Prompt → Pick every line with "lattice" from the material below.

Data for the task →

Rough figures, taken from calculations and perturbed at random

Compound	Space group	Case	Theory	Result
monoclinic ZrO$_{2}$	P2$_{1}$/c	O interstitial adjacent to a Ge atom occupying a Zr lattice site	approximate DFT-HSE06	binding energy E$_{b}$ ((Ge$_{Zr}$-O$_{i}$)[−4] from Ge$_{Zr}$[−2] + O$_{i}$[−2], positive if bound) -0.42 eV
corundum (Al$_{2}$O$_{3}$)	-	Hf atom occupying an Al lattice site adjacent to a Ca atom occupying an Al lattice site	approximate DFT-HSE06	binding energy E$_{b}$ ((Ca$_{Al}$-Hf$_{Al}$)[−2] from Ca$_{Al}$[−1] + Hf$_{Al}$[−1], positive if bound) 0.38 eV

Machine-learning estimates, not calculations

surrogate r²SCAN+rVV10 run on Al(111)/Cu2HgSiTe4(110) interface (remark: this method failed a lab check: work of separation) finished: work of separation = 0.82 J/m^2
surrogate r²SCAN+rVV10 run on In(101) on a CaZrO3(001) (orthorhombic perovskite type) substrate (remark: this method failed a lab check: a work of adhesion's change between two substrates) finished: work of separation = 0.67 J/m^2
surrogate r²SCAN+rVV10 run on P6/mmm BaAg5(11-21) on Im-3m Li(100) finished: work of separation = 1.3 J/m^2
surrogate r²SCAN+rVV10 run on KSmS2(10-11)/PbI2(0001) [4H polytype] interface finished: work of separation = 0.18 J/m^2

Exercise output →
monoclinic ZrO$_{2}$	P2$_{1}$/c	O interstitial adjacent to a Ge atom occupying a Zr lattice site	approximate DFT-HSE06	binding energy E$_{b}$ ((Ge$_{Zr}$-O$_{i}$)[−4] from Ge$_{Zr}$[−2] + O$_{i}$[−2], positive if bound) -0.42 eV
corundum (Al$_{2}$O$_{3}$)	-	Hf atom occupying an Al lattice site adjacent to a Ca atom occupying an Al lattice site	approximate DFT-HSE06	binding energy E$_{b}$ ((Ca$_{Al}$-Hf$_{Al}$)[−2] from Ca$_{Al}$[−1] + Hf$_{Al}$[−1], positive if bound) 0.38 eV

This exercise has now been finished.